Task details: Reproduce without change the lines in the material below that run from the one with "Answer: formation energy 2.94 eV" to the end, and nothing more.

Data provided:
Computed values

1. Sn₃TeSe₈ (R3̄m, No. 166), two-dimensional structure, 2-layer-thick film: r2SCAN+D3(BJ) average nearest-neighbor distance ⟨dNN⟩ 2.723 Å, thickness between the outermost atoms 9.546 Å, mean layer spacing 6.327 Å
2. Sr₂Ag₆Sn, (101̄0)-cut slab, approximately 10 Å thick, indexed in the ordered unit cell, with Li on the outermost Ag sites: HSE calculated electronic band gap 0.00 eV
3. Mg₂La₂Sb₂N (I4/mmm, No. 139): PET-OMAD-S (machine-learned potential) single-crystal elastic constant C44 6.06 GPa, Poisson's ratio (Voigt–Reuss–Hill average) 0.351, isotropic aggregate VP 3.932 km/s, transverse wave speed cT in a polycrystalline solid 1.884 km/s, θD from the mean sound velocity 220.6 K
4. Mg₄GaSn₅ (P4/mmm, No. 123): PET-OMat-S (machine-learned potential) K0 45 GPa
5. Cs₂SnBr₂I₂ (I4/mmm, No. 139): PET-OMAD-S+D3(BJ) (machine-learned potential) mean atomic volume 42.0 Å^3/atom
6. Ca2ScPt4Al3 (P-4m2): r2SCAN-L density of states within about 0.4 eV of the Fermi energy 0.532 states/eV per atom
7. RbKAuP (Amm2, No. 38), neutral native K interstitial (Kᵢ), supercell size: 32 atoms, reference: pure elements: HSE (remark: doubtful: it includes the strain energy of another functional's geometry) E_form 2.44 eV
8. ordered NbMo₀.₅W₀.₅Se₄ (Pm, No. 6): HSE06+D3(BJ) (remark: doubtful: it includes the strain energy of another functional's geometry) ΔE_mix vs. R3m NbMoSe₄ and R3m NbWSe₄ -1.418 meV/atom
9. SnTeS₄ (C2/m, No. 12): r2SCAN+D3(BJ) (remark: doubtful) conduction-band effective mass 0.48 m_0
10. ordered Ga₀.₅Al₀.₅As (P3̄m1, No. 164): r²SCAN formation energy from the elements -0.14 eV atom⁻¹
11. zinc metagermanate ilmenite: WC calculated largest Eg near the Fermi energy 2.193 eV, calculated HOMO-LUMO gap 2.193 eV
12. LiSr₄B₃N₆ (Im3̄m, No. 229): TPSS calculated electronic band gap 2.21 eV
13. A15 V₃Ir: MVS density of states within about 0.4 eV of the Fermi energy 0.739 states/eV per atom
14. Ti4Ta2C5 (C2/m): PET-OMAD-S (machine-learned potential) Voigt–Reuss–Hill shear modulus 153.8 GPa, E_Hill 370.6 GPa, Poisson's ratio (Voigt–Reuss–Hill average) 0.205, isotropic aggregate VP 7.083 km/s, transverse wave speed cT in a polycrystalline solid 4.315 km/s, θD from the mean sound velocity 634.0 K
15. In3Ga2Te5 (I4/mmm), (110) surface, 6.1 Å film: PET-MAD-S 1.6 (machine-learned potential) surface energy per unit area 0.17 J m⁻²
16. Y₂ScAu (Imm2, No. 44): SCAN+rVV10 density of states within about 0.2 eV of the Fermi energy 0.830 states/eV per atom, mean magnitude of the group velocity on the Fermi surface 3.144 10⁵ m/s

First-principles data

Calculations on the reaction H2 → H* + H* on pristine Ru(0001) (slab cell with a surface area of 1.01 nm²) with rev-vdW-DF2//r²SCAN+rVV10 (remark: not checked against measurements) yield a reaction energy from the separated reactants to the adsorbed products of -1.17 eV.

With RPBE//rev-vdW-DF2, we obtain for NH₂NH(ads) → NHNH(ads) + H(ads) on the Mo(111) surface (remark: not checked against measurements) a ΔE_r (each adsorbed species calculated separately) of -0.16 eV.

formula  system  functional  d_min(O–Rh), adsorbate O to surface Rh [Å]  r_max(O–C), adsorbate-internal bonds [Å]  r(C–H) within the adsorbate [Å]
HCOO adsorbed on Rh(111) with a precoverage of 3.0 CH2CHCH2 nm⁻²  surface cell area 1.01 nm²  rev-vdW-DF2  2.12  1.27  1.11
We ran DFT-r2SCAN on Hg substituting for In in AgInSe2 (R-3m) (1 in 7) and found that its unit cell dimension a is 3.971 Å, its average bond length at the dopant site (6 nearest neighbors) is 2.865 Å and its atomic volume change ΔΩ/Ω_0 is -0.279 %. We ran DFT-PBEsol on MnAu5In (P4/mmm) (remark: doubtful) and found that its unit cell dimension a is 3.904 Å, its length of lattice vector c is 8.476 Å and its average nearest-neighbor distance is 2.777 Å. We ran DFT-HSE06 on CaCu2SiSe3Te (Cm) and found that its unit cell dimension a is 8.567 Å, its lattice parameter b is 8.961 Å, its length of lattice vector c is 6.508 Å, its ρ_calc is 4.711 g/cm^3, its average nearest-neighbor distance is 2.421 Å and its average distance between Ca and its 4 nearest neighbours is 2.954 Å. When KAg3ZrSe4 (P-43m) is calculated with DFT-r2SCAN, the unit cell dimension a is 6.488 Å.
Calculated properties

Task: estimate the PBE+D3(BJ) result for a neutral W vacancy (site 1 of 4) in W4SSe7 (P3m1) (36-atom cell, from the pure elements) (remark: doubtful).
Answer: formation energy 4.87 eV

Task: estimate the PBE result for neutral antisite Ga on the P sublattice (Ga_P) (site 1 of 5) in GaB₄P₅ (Cm, No. 8) (30-atom cell, from the pure elements) (remark: doubtful: it includes the strain energy of another functional's geometry).
Answer: formation energy 2.45 eV

Task: estimate the PBE result for a neutral native Zn interstitial (Znᵢ) in MgZn₂Te₃ (magnesium zinc telluride) (Pmm2, No. 25) (24-atom cell, from the pure elements).
Answer: formation energy 1.63 eV

Q: What does PBE give for a neutral O vacancy (V_O) (site 2 of 2) in HfZrSi₂O₈ (I4̄m2, No. 119) (36-atom cell, from the pure elements)?
A: The formation energy is 5.64 eV.

Q: What does LDA give for a neutral Sb vacancy (V_Sb) (site 1 of 2) in BiSbSeTe₂ (Cm, No. 8) (30-atom cell, from the pure elements) (remark: doubtful: it includes the strain energy of another functional's geometry)?
A: The formation energy is 2.16 eV.

Task: estimate the r2SCAN result for neutral antisite P on the Al sublattice (P_Al) (site 3 of 4) in In₂Al₄NP₅ (P1, No. 1) (24-atom cell, from the pure elements).
Answer: formation energy 2.94 eV

Q: What does r2SCAN give for a neutral Rh-on-Si antisite (5-fold site) in LaRhSi3 (I4mm) (25-atom cell, from the pure elements) (remark: doubtful: a label or description may not fit the structure that was computed)?
A: The formation energy is -0.48 eV.

Q: What does r2SCAN give for a neutral S vacancy (V_S) in beta-NaS (P6₃/mmc, No. 194) (32-atom cell, S-rich)?
A: The formation energy is 0.90 eV.

Task: estimate the PBE result for a neutral S vacancy (site 3 of 4) in Li4GeSiS6 (Cm) (36-atom cell, from the pure elements).
Answer: formation energy 2.51 eV

Task: estimate the AM05 result for a neutral O vacancy (V_O) (next to 2 Sn) in Ba₂ZrSnO₆ (barium zirconium tin oxide) (P4/mmm, No. 123) (30-atom cell, from the pure elements) (remark: doubtful: it includes the strain energy of another functional's geometry).
Answer: formation energy 4.09 eV

Task: estimate the PBE+D3(BJ) result for a neutral Se interstitial in TiSSe (P3m1) (27-atom cell, from the pure elements).
Answer: formation energy 2.48 eV

Q: What does PET-MAD-S 1.6 (machine-learned potential) give for a neutral Nb vacancy (V_Nb) in WC-type NbN (36-atom cell, N-rich)?
A: The formation energy is 0.15 eV.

Compound & Space group & Functional & Energy above hull [meV/atom] & Cohesive energy [eV/atom] & Density [g/cm³] & Formation energy with spin-orbit coupling [eV/atom] \\
\hline
rhombohedral AlNpO$_{3}$ & R-3c & r²SCAN & 0.0 & 6.74 & 9.78 & -3.392 \\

Finished task:
Answer: formation energy 2.94 eV

Q: What does r2SCAN give for a neutral Rh-on-Si antisite (5-fold site) in LaRhSi3 (I4mm) (25-atom cell, from the pure elements) (remark: doubtful: a label or description may not fit the structure that was computed)?
A: The formation energy is -0.48 eV.

Q: What does r2SCAN give for a neutral S vacancy (V_S) in beta-NaS (P6₃/mmc, No. 194) (32-atom cell, S-rich)?
A: The formation energy is 0.90 eV.

Task: estimate the PBE result for a neutral S vacancy (site 3 of 4) in Li4GeSiS6 (Cm) (36-atom cell, from the pure elements).
Answer: formation energy 2.51 eV

Task: estimate the AM05 result for a neutral O vacancy (V_O) (next to 2 Sn) in Ba₂ZrSnO₆ (barium zirconium tin oxide) (P4/mmm, No. 123) (30-atom cell, from the pure elements) (remark: doubtful: it includes the strain energy of another functional's geometry).
Answer: formation energy 4.09 eV

Task: estimate the PBE+D3(BJ) result for a neutral Se interstitial in TiSSe (P3m1) (27-atom cell, from the pure elements).
Answer: formation energy 2.48 eV

Q: What does PET-MAD-S 1.6 (machine-learned potential) give for a neutral Nb vacancy (V_Nb) in WC-type NbN (36-atom cell, N-rich)?
A: The formation energy is 0.15 eV.

Compound & Space group & Functional & Energy above hull [meV/atom] & Cohesive energy [eV/atom] & Density [g/cm³] & Formation energy with spin-orbit coupling [eV/atom] \\
\hline
rhombohedral AlNpO$_{3}$ & R-3c & r²SCAN & 0.0 & 6.74 & 9.78 & -3.392 \\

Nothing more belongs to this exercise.